TASK DIRECTIONS ▸ Check every line of the data for the word "charge", and copy those that have it.

Records from a dataset:
+++++
N 13.008 0.834 7.413
N 15.899 0.835 7.435
N 0.002 3.331 7.44
N 2.887 3.331 7.44
N 5.776 3.336 7.416
N 8.668 3.337 7.401
N 11.56 3.337 7.401
N 14.451 3.336 7.415
N -1.443 5.835 7.42
N 1.445 5.831 7.429
N 4.332 5.835 7.42
N 7.223 5.841 7.404
N 10.114 5.842 7.4
N 13.005 5.841 7.404
N -2.89 8.343 7.411
N 0 8.338 7.419
N 2.889 8.338 7.419
N 5.779 8.343 7.411
N 8.669 8.346 7.406
N 11.558 8.346 7.406
N -4.338 10.849 7.42
N -1.447 10.845 7.416
N 1.445 10.842 7.417
N 4.336 10.845 7.416
N 7.227 10.849 7.42
N 10.114 10.85 7.42
N -2.896 13.349 7.424
N -0.002 13.346 7.413
N 2.891 13.346 7.413
N 5.785 13.349 7.424
N -5.784 13.352 7.439
N 8.673 13.352 7.439
N 1.445 0.835 7.454
Si 5.776 1.669 7.924
Si 8.668 1.668 7.906
Si 11.559 1.668 7.906
Si 14.451 1.669 7.924
Si -1.443 4.167 7.93
Si 1.445 4.165 7.945
Si 4.333 4.167 7.93
Si 7.223 4.171 7.907
Si 10.114 4.172 7.901
Si 13.005 4.172 7.907
Si -2.889 6.673 7.913
Si 0 6.669 7.926
Si 2.889 6.669 7.926
Si 5.778 6.673 7.913
Si 8.668 6.676 7.904
Si 11.559 6.676 7.904
Si -4.335 9.179 7.914
Si -1.445 9.175 7.918
Si 1.445 9.173 7.921
Si 4.334 9.175 7.918
Si 7.224 9.179 7.914
Si 10.114 9.18 7.912
Si -5.782 11.683 7.931
Si -2.892 11.681 7.923
Si -0.001 11.678 7.918
Si 2.89 11.678 7.918
Si 5.781 11.68 7.922
Si 8.671 11.683 7.931
Si -4.339 14.184 7.94
Si -1.448 14.181 7.919
Si 1.445 14.18 7.913
Si 4.337 14.181 7.919
Si 7.228 14.184 7.94
Si 0.002 1.667 7.957
Si 2.888 1.667 7.957
Si -7.224 14.184 7.959
N 8.67 1.667 9.636
N 11.557 1.667 9.636
N 7.224 4.175 9.637
N 10.114 4.175 9.631
N 13.003 4.175 9.636
N -2.888 6.674 9.644
N 5.777 6.674 9.644
N 8.669 6.678 9.635
N 11.559 6.678 9.635
N -4.334 9.179 9.644
N -1.443 9.175 9.649
N 4.333 9.175 9.649
N 7.223 9.179 9.644
N 10.114 9.18 9.642
N 0 11.677 9.649
N 2.889 11.677 9.649
N -1.445 14.18 9.65
N 1.445 14.179 9.644
N 4.335 14.18 9.649
N 0.003 1.664 9.69
N 2.886 1.664 9.69
N 5.775 1.67 9.654
N 14.452 1.67 9.653
N -1.442 4.165 9.66
N 1.445 4.159 9.676
N 4.332 4.165 9.66
N 0.001 6.668 9.656
N 2.888 6.668 9.656
N 1.445 9.172 9.652
N -5.785 11.686 9.662
N -2.89 11.679 9.653
N 5.779 11.679 9.653
N 8.674 11.686 9.662
N -7.224 14.189 9.692
N -4.34 14.184 9.67
N 7.23 14.184 9.67
Mo -0.001 0.003 10.941
Mo 2.89 0.003 10.941
Mo 5.783 0.001 10.899
Mo 8.67 0.001 10.888
Mo 11.557 0.001 10.888
Mo 14.444 0.001 10.899
Mo 1.444 2.494 10.943
Mo 4.335 2.5 10.919
Mo 7.23 2.507 10.88
Mo 10.114 2.506 10.876
Mo 12.997 2.507 10.88
Mo 15.892 2.5 10.918
Mo -0.001 5.001 10.908
Mo 2.891 5.001 10.908
Mo 5.782 5.006 10.889
Mo 8.67 5.009 10.878
Mo 11.557 5.009 10.878
Mo 14.445 5.006 10.889
Mo -4.335 7.509 10.884
Mo -1.445 7.506 10.894
Mo 1.445 7.504 10.9
Mo 4.334 7.506 10.894
Mo 7.225 7.509 10.884
Mo 10.114 7.51 10.881
Mo -5.78 10.011 10.891
Mo -2.889 10.009 10.893
Mo 0 10.008 10.895
Mo 2.889 10.008 10.895
Mo 5.778 10.009 10.893
Mo 8.67 10.011 10.891
Mo -7.224 12.521 10.926
Mo -4.334 12.512 10.904
Mo -1.444 12.512 10.896
Mo 1.445 12.512 10.893
Mo 4.333 12.512 10.896
Mo 7.223 12.512 10.903
N 5.809 1.678 12.128
N 8.677 1.675 12.124
N 11.55 1.675 12.124
N 14.418 1.678 12.128
N -1.46 4.179 12.144
N 4.349 4.179 12.144
N 7.234 4.176 12.125
N 10.114 4.176 12.12
N 12.993 4.176 12.125
N -2.896 6.676 12.132
N -0.003 6.673 12.145
N 2.892 6.673 12.145
N 5.786 6.676 12.132
N 8.671 6.675 12.125
N 11.556 6.675 12.125
N -4.335 9.172 12.132
N -1.445 9.173 12.138
N 1.445 9.174 12.141
N 4.334 9.173 12.138
N 7.224 9.172 12.132
N 10.114 9.172 12.132
N -5.775 11.665 12.144
N -2.886 11.673 12.142
N 0.002 11.677 12.139
N 2.888 11.677 12.139
N 5.775 11.673 12.141
N 8.664 11.665 12.144
N -1.438 14.182 12.139
N 1.445 14.182 12.134
N 4.327 14.182 12.139
N -0.007 1.664 12.202
N 2.896 1.664 12.202
N 1.445 4.172 12.16
N -7.224 14.197 12.208
N -4.32 14.172 12.151
N 7.209 14.172 12.151
Si 5.83 1.67 13.859
Si 8.685 1.672 13.857
Si 11.542 1.672 13.857
Si 14.397 1.67 13.859
Si -1.464 4.185 13.88
Si 1.445 4.153 13.898
Si 4.354 4.185 13.881
Si 7.235 4.177 13.859
Si 10.114 4.177 13.853
Si 12.992 4.177 13.859
Si -2.896 6.679 13.865
Si -0.001 6.667 13.881
Si 2.89 6.667 13.881
Si 5.786 6.679 13.865
Si 8.671 6.677 13.857
Si 11.556 6.677 13.857
Si -4.332 9.172 13.865
Si -1.442 9.171 13.872
Si 1.445 9.171 13.875
Si 4.332 9.171 13.872
Si 7.222 9.172 13.865
Si 10.114 9.177 13.865
Si -5.77 11.669 13.878
Si -2.883 11.672 13.877
Si 0.002 11.674 13.873
Si 2.887 11.674 13.873
Si 5.773 11.672 13.877
Si 8.659 11.669 13.878
Si -4.314 14.177 13.893
Si -1.435 14.179 13.875
Si 1.445 14.178 13.868
Si 4.325 14.179 13.875
Si 7.204 14.177 13.892
Si -0.025 1.639 13.992
Si 2.914 1.639 13.992
Si -7.224 14.229 13.993
N 4.459 0.816 14.354
N 7.268 0.834 14.367
N 10.114 0.832 14.363
N 12.959 0.834 14.367
N 15.768 0.816 14.353
N 5.806 3.344 14.363
N 8.679 3.341 14.357
N 11.549 3.342 14.357
N 14.421 3.343 14.363
N -0.039 3.399 14.394
N 2.929 3.398 14.394
N 1.445 5.845 14.381
N 7.232 5.845 14.361
N 10.114 5.843 14.358
N 12.995 5.845 14.361
N -1.462 5.858 14.374
N 4.352 5.858 14.374
N -2.891 8.342 14.368
N 0 8.34 14.375
N 2.889 8.34 14.375
N 5.78 8.342 14.368
N 8.669 8.34 14.363
N 11.558 8.34 14.363
N -4.323 10.826 14.372
N -1.437 10.836 14.374
N 1.445 10.839 14.374
N 4.327 10.836 14.374
N 7.213 10.826 14.372
N 10.114 10.835 14.371
N -5.735 13.303 14.382
N -2.863 13.33 14.379
N 0.008 13.34 14.372
N 2.881 13.34 14.371
N 5.752 13.33 14.379
N 8.625 13.303 14.382
Mo 1.443 0.966 15.6

A slab (Mo37N143Si72, charge -1, net moment 2 μB), relaxed in HSE06:
252
Lattice="17.2989 0 0 -8.6494 14.9813 0 0 0 23" pbc="T T F"
N 4.318 0.833 7.448
N 7.203 0.832 7.425
N 10.091 0.83 7.415
N 12.979 0.832 7.425
N 15.864 0.833 7.448
N 5.763 3.328 7.427
N 8.648 3.329 7.412
N 11.534 3.329 7.412
N 14.419 3.328 7.427
N -1.44 5.822 7.431
N 1.441 5.817 7.441
N 4.323 5.822 7.431
N 7.206 5.827 7.415
N 10.091 5.828 7.411
N 12.975 5.827 7.415
N -2.883 8.324 7.422
N 0 8.319 7.43
N 2.883 8.319 7.43
N 5.766 8.324 7.422
N 8.649 8.327 7.417
N 11.533 8.327 7.417
N -4.328 10.825 7.431
N -1.444 10.82 7.428
N 1.441 10.817 7.428
N 4.327 10.82 7.428
N 7.211 10.825 7.431
N 10.091 10.825 7.431
N -2.889 13.319 7.436
N -0.002 13.316 7.425
N 2.885 13.316 7.425
N 5.772 13.319 7.436
N 1.441 0.833 7.466
N 0.002 3.323 7.452
N 2.881 3.323 7.452
N -5.771 13.322 7.451
N 8.654 13.322 7.451
Si 5.763 1.665 7.938
Si 8.648 1.664 7.919
Si 11.533 1.664 7.919
Si 14.419 1.665 7.938
Si -1.44 4.158 7.943
Si 4.323 4.158 7.943
Si 7.206 4.162 7.919
Si 10.091 4.162 7.914
Si 12.975 4.162 7.919
Si -2.882 6.658 7.926
Si 0.001 6.653 7.938
Si 2.882 6.653 7.938
Si 5.765 6.658 7.926
Si 8.649 6.661 7.917
Si 11.533 6.661 7.917
Si -4.325 9.158 7.926
Si -1.442 9.154 7.93
Si 1.441 9.152 7.933
Si 4.325 9.154 7.93
Si 7.208 9.158 7.926
Si 10.091 9.159 7.924
Si -5.769 11.657 7.944
Si -2.886 11.654 7.935
Si -0.001 11.651 7.931
Si 2.884 11.651 7.931
Si 5.768 11.654 7.935
Si 8.652 11.657 7.944
Si -1.444 14.149 7.932
Si 1.441 14.148 7.926
Si 4.327 14.149 7.932
Si 0.002 1.663 7.972
Si 2.881 1.663 7.972
Si 1.441 4.155 7.959
Si -7.208 14.152 7.973
Si -4.329 14.152 7.954
Si 7.212 14.152 7.954
N 8.651 1.663 9.648
N 11.531 1.663 9.648
N 7.208 4.165 9.649
N 10.091 4.165 9.644
N 12.974 4.165 9.649
N 8.649 6.662 9.647
N 11.533 6.662 9.647
N 0.004 1.66 9.704
N 2.879 1.66 9.704
N 5.762 1.666 9.667
N 14.42 1.666 9.667
N 1.441 4.148 9.689
N -1.439 4.155 9.673
N 4.322 4.155 9.673
N -2.882 6.659 9.656
N 0.001 6.652 9.669
N 2.882 6.652 9.669
N 5.764 6.659 9.656
N -4.324 9.158 9.656
N -1.44 9.154 9.661
N 1.441 9.151 9.664
N 4.323 9.154 9.661
N 7.207 9.158 9.656
N 10.091 9.159 9.654
N -5.772 11.66 9.674
N -2.884 11.653 9.666
N 0 11.65 9.662
N 2.883 11.65 9.662
N 5.767 11.653 9.665
N 8.655 11.66 9.674
N -1.442 14.148 9.662
N 1.441 14.147 9.656
N 4.325 14.148 9.662
N -7.208 14.158 9.705
N -4.331 14.153 9.683
N 7.214 14.153 9.683
Mo 0 0.003 10.941
Mo 2.883 0.003 10.941
Mo 5.77 0.001 10.899
Mo 8.651 0.001 10.887
Mo 11.531 0.001 10.887
Mo 14.412 0.001 10.899
Mo 1.441 2.488 10.945
Mo 4.325 2.494 10.919
Mo 7.214 2.502 10.879
Mo 10.091 2.5 10.876
Mo 12.968 2.502 10.879
Mo 15.857 2.494 10.919
Mo -0.001 4.989 10.908
Mo 2.884 4.989 10.908
Mo 5.769 4.994 10.888
Mo 8.651 4.998 10.877
Mo 11.531 4.998 10.877
Mo 14.412 4.994 10.888
Mo -4.326 7.492 10.883
Mo -1.442 7.489 10.893
Mo 1.441 7.487 10.899
Mo 4.325 7.489 10.893
Mo 7.209 7.492 10.883
Mo 10.091 7.493 10.88
Mo -5.767 9.988 10.89
Mo -2.883 9.986 10.892
Mo 0 9.985 10.894
Mo 2.883 9.985 10.894
Mo 5.765 9.986 10.892
Mo 8.65 9.988 10.89
Mo -7.208 12.492 10.924
Mo -4.324 12.483 10.903
Mo -1.441 12.484 10.895
Mo 1.441 12.483 10.892
Mo 4.324 12.484 10.895
Mo 7.207 12.483 10.903
N 5.796 1.674 12.115
N 8.657 1.671 12.11
N 11.525 1.671 12.11
N 14.386 1.674 12.115
N -1.457 4.17 12.13
N 1.442 4.164 12.146
N 4.34 4.17 12.13
N 7.218 4.167 12.111
N 10.091 4.166 12.106
N 12.964 4.167 12.111
N -2.89 6.66 12.117
N -0.003 6.658 12.131
N 2.886 6.658 12.13
N 5.773 6.66 12.117
N 8.652 6.66 12.11
N 11.53 6.66 12.11
N -4.325 9.151 12.118
N -1.442 9.153 12.124
N 1.441 9.154 12.126
N 4.325 9.153 12.124
N 7.208 9.151 12.118
N 10.091 9.151 12.117
N -5.762 11.638 12.129
N -2.879 11.646 12.127
N 5.762 11.646 12.127
N 8.645 11.639 12.129
N 0.002 11.65 12.125
N 2.881 11.65 12.125
N -4.31 14.14 12.138
N -1.434 14.15 12.125
N 4.317 14.15 12.125
N 7.193 14.139 12.138
N 1.441 14.15 12.12
N -0.007 1.66 12.19
N 2.89 1.66 12.19
N -7.208 14.164 12.192
Si 5.817 1.667 13.845
Si 8.665 1.668 13.843
Si 11.517 1.668 13.843
Si 14.364 1.667 13.845
Si 7.219 4.168 13.845
Si 10.091 4.168 13.838
Si 12.963 4.168 13.845
Si 8.652 6.662 13.843
Si 11.53 6.662 13.843
Si 1.442 4.142 13.885
Si -1.46 4.175 13.865
Si 4.343 4.175 13.865
Si -2.89 6.664 13.85
Si -0.001 6.651 13.866
Si 2.884 6.651 13.866
Si 5.772 6.664 13.85
Si 1.442 9.15 13.86
Si -4.323 9.151 13.851
Si -1.439 9.15 13.857
Si 4.322 9.151 13.857
Si 7.206 9.151 13.851
Si 10.091 9.156 13.851
Si -5.757 11.642 13.863
Si -2.877 11.645 13.863
Si 0.002 11.648 13.858
Si 2.881 11.648 13.858
Si 5.76 11.646 13.863
Si 8.641 11.643 13.863
Si -4.306 14.146 13.88
Si -1.433 14.147 13.861
Si 1.442 14.146 13.854
Si 4.316 14.147 13.861
Si 7.189 14.146 13.879
Si -0.026 1.634 13.985
Si 2.908 1.633 13.984
Si -7.207 14.197 13.975
N 4.45 0.815 14.343
N 15.731 0.814 14.343
N 8.659 3.334 14.344
N 11.523 3.334 14.344
N 7.216 5.831 14.348
N 10.091 5.829 14.344
N 12.966 5.831 14.348
N 8.65 8.321 14.35
N 11.532 8.321 14.35
N 7.252 0.832 14.354
N 10.091 0.83 14.351
N 12.93 0.832 14.354
N 5.793 3.337 14.35
N 14.388 3.337 14.35
N -0.039 3.39 14.381
N 2.922 3.389 14.381
N -1.459 5.845 14.361
N 1.442 5.831 14.368
N 4.342 5.844 14.361
N -2.884 8.323 14.355
N 0 8.321 14.362
N 2.883 8.321 14.362
N 5.767 8.323 14.355
N -4.314 10.802 14.359
N -1.434 10.811 14.361
N 1.442 10.814 14.36
N 4.318 10.811 14.36
N 7.197 10.802 14.359
N 10.091 10.81 14.357
N -5.724 13.272 14.37
N -2.857 13.3 14.367
N 0.008 13.31 14.359
N 2.875 13.31 14.359
N 5.74 13.3 14.367
N 8.608 13.273 14.37
Mo 1.44 0.955 15.589

A slab (Mo37N143Si72, charge -1, net moment 4 μB), relaxed in HSE06:
252
Lattice="17.2989 0 0 -8.6494 14.9813 0 0 0 23" pbc="T T F"
N 10.091 0.832 7.345
N 8.648 3.328 7.341
N 11.533 3.328 7.341
N 7.206 5.826 7.341
N 10.091 5.826 7.338
N 12.975 5.826 7.341
N -2.883 8.323 7.345
N 5.765 8.323 7.344
N 8.649 8.324 7.34
N 11.533 8.324 7.341
N 1.441 0.832 7.378
N 4.319 0.833 7.367
N 7.204 0.833 7.352
N 12.978 0.833 7.352
N 15.862 0.833 7.367
N 0.002 3.324 7.367
N 2.881 3.324 7.367
N 5.763 3.328 7.351
N 14.418 3.328 7.351
N -1.44 5.823 7.351
N 1.441 5.821 7.358
N 4.323 5.823 7.351
N 0 8.321 7.35
N 2.883 8.321 7.35
N -4.327 10.823 7.351
N -1.443 10.821 7.35
N 1.441 10.82 7.351
N 4.326 10.821 7.35
N 7.21 10.823 7.351
N 10.091 10.823 7.351
N -5.77 13.321 7.367
N -2.888 13.319 7.358
N -0.002 13.318 7.35
N 2.885 13.318 7.35
N 5.771 13.32 7.358
N 8.652 13.321 7.367
Si 8.648 1.664 7.849
Si 11.534 1.664 7.849
Si 7.206 4.161 7.847
Si 10.091 4.161 7.843
Si 12.975 4.161 7.847
Si -2.882 6.658 7.849
Si 5.765 6.658 7.849
Si 8.649 6.659 7.843
Si 11.533 6.659 7.843
Si -4.325 9.157 7.849
Si 7.208 9.157 7.848
Si 10.091 9.157 7.847
Si 0.002 1.663 7.885
Si 2.881 1.663 7.885
Si 5.763 1.665 7.862
Si 14.419 1.665 7.863
Si -1.44 4.159 7.863
Si 1.441 4.157 7.873
Si 4.323 4.159 7.862
Si 0 6.656 7.857
Si 2.882 6.656 7.857
Si -1.442 9.155 7.853
Si 1.441 9.154 7.855
Si 4.325 9.155 7.852
Si -5.768 11.655 7.862
Si -2.885 11.654 7.857
Si -0.001 11.653 7.855
Si 2.884 11.653 7.855
Si 5.768 11.654 7.857
Si 8.651 11.655 7.862
Si -1.444 14.15 7.858
Si 1.441 14.149 7.853
Si 4.327 14.15 7.858
Si -7.208 14.151 7.884
Si -4.329 14.151 7.873
Si 7.211 14.151 7.873
N 0.004 1.662 9.616
N 2.879 1.662 9.616
N 5.76 1.665 9.593
N 8.649 1.663 9.579
N 11.533 1.663 9.579
N 14.422 1.665 9.593
N -1.439 4.156 9.593
N 1.441 4.155 9.603
N 4.322 4.156 9.593
N 7.207 4.161 9.577
N 10.091 4.161 9.573
N 12.974 4.161 9.577
N -2.882 6.659 9.579
N 0.001 6.656 9.588
N 2.882 6.657 9.588
N 5.765 6.659 9.579
N 8.649 6.658 9.573
N 11.533 6.658 9.573
N -4.324 9.156 9.579
N -1.441 9.156 9.583
N 1.441 9.155 9.586
N 4.324 9.156 9.583
N 7.207 9.156 9.579
N 10.091 9.156 9.577
N -5.77 11.657 9.592
N -2.885 11.654 9.588
N -0.001 11.653 9.586
N 2.883 11.653 9.586
N 5.767 11.654 9.588
N 8.653 11.657 9.592
N -1.444 14.149 9.588
N 1.441 14.148 9.584
N 4.327 14.149 9.588
N -7.208 14.154 9.616
N -4.331 14.152 9.603
N 7.213 14.152 9.603
Mo 5.766 0.001 10.824
Mo 8.649 0 10.815
Mo 11.532 0.001 10.815
Mo 14.416 0.001 10.825
Mo -1.438 2.495 10.837
Mo 4.321 2.495 10.837
Mo 7.209 2.499 10.811
Mo 10.091 2.498 10.807
Mo 12.973 2.499 10.811

P -7.801 5.578 -9.122
O -2.855 1.829 -9.037
P -4.448 -2.185 -8.588
Sb -5.28 9.385 -8.449
O -1.466 4.52 -8.316
P -4.403 5.663 -8.202
O -1.527 7.022 -8.231
O -7.768 6.894 -8.141
O -7.696 4.406 -7.976
O -3.968 -0.823 -7.707
O -3.916 -3.301 -7.504
O -3.771 4.421 -7.354
O -3.841 6.901 -7.278
P -2.517 -0.521 -7.022
P -8.352 -0.228 -6.812
P -2.16 4.23 -6.826
P -2.297 7.182 -6.793
P -8.625 4.238 -6.626
P -5.767 10.873 -6.272
O -2.289 -1.937 -6.226
O -0.086 9.705 -6.15
O -0.417 1.801 -6.148
O -1.95 5.71 -6.144
O -8.167 -1.661 -6.014
O -6.354 2.114 -5.728
P 0.202 8.189 -5.59
P -6.099 0.551 -5.23
P -6.348 8.102 -5.155
O -4.517 10.75 -5.158
P -6.212 3.493 -4.86
O -4.465 -4.444 -4.75
O -4.731 8.279 -4.829
O -4.596 0.748 -4.531
O -4.664 3.281 -4.307
P -4.058 9.599 -4.087
O -7.048 0.394 -4.021
O -0.804 0.74 -3.949
O -0.918 3.357 -3.734
O -7.087 3.277 -3.557
P -4.096 1.946 -3.47
O -5.29 5.833 -3.217
P -3.643 5.762 -3.099
P -3.704 -1.897 -3.028
P -0.591 2.13 -2.917
O -5.036 9.771 -2.839
O -5.107 1.855 -2.269
O -3.402 7.095 -2.152
P -6.379 5.973 -2.007
O -3.496 4.604 -1.935
O -5.741 7.248 -1.218
O -5.825 4.773 -1.025
P -4.285 4.528 -0.501

Sb in place of one P atom (O36P23Sb, charge -1, atomic moments summing to 0.4 μB), loosely relaxed in r2SCAN+rVV10:
60
Lattice="-6.2167 7.6906 0.2081 2.0221 7.6906 -6.2872 -4.1946 -7.6906 -6.0791" pbc="T T T"
P -3.924 3.412 -11.542
O -2.379 0.685 -10.942
O -4.763 0.687 -10.131
O -4.759 3.206 -10.14
P -1.851 1.943 -10.032
O -3.301 -1.887 -9.564
O -3.266 5.774 -9.513
P -7.867 5.799 -9.153
P -4.641 1.951 -9.076
O -2.991 1.946 -8.858
Sb -5.161 9.596 -8.766
P -4.444 -1.908 -8.372
P -4.418 5.804 -8.343
O -1.47 7.027 -8.254
O -1.505 4.51 -8.243
O -7.738 4.521 -8.127
O -7.74 7.033 -8.065
O -3.897 -3.173 -7.487
O -3.893 -0.658 -7.454
O -3.879 4.541 -7.42
O -3.849 7.051 -7.422
O -3.844 12.175 -7.418
P -2.363 -0.472 -6.864
P -2.308 7.258 -6.866
P -2.351 4.324 -6.842
P -8.524 -0.457 -6.719
P -8.553 4.278 -6.714
O -2.135 -1.948 -6.207
O -2.09 5.791 -6.161
O 0.055 9.628 -6.141
O -8.274 -1.921 -6.016
O -6.326 1.901 -6.011
O -6.362 9.613 -5.897
P 0.269 8.162 -5.451
P 0.123 3.399 -5.441
P -6.133 0.428 -5.305
P -6.161 3.375 -5.306
P -6.104 8.137 -5.227
O -4.4 -4.495 -4.662
O -4.608 0.642 -4.659
O -4.55 8.352 -4.694
O -4.543 10.863 -4.693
+++++
WRITTEN SOLUTION ▸
A slab (Mo37N143Si72, charge -1, net moment 2 μB), relaxed in HSE06:
A slab (Mo37N143Si72, charge -1, net moment 4 μB), relaxed in HSE06:
Sb in place of one P atom (O36P23Sb, charge -1, atomic moments summing to 0.4 μB), loosely relaxed in r2SCAN+rVV10:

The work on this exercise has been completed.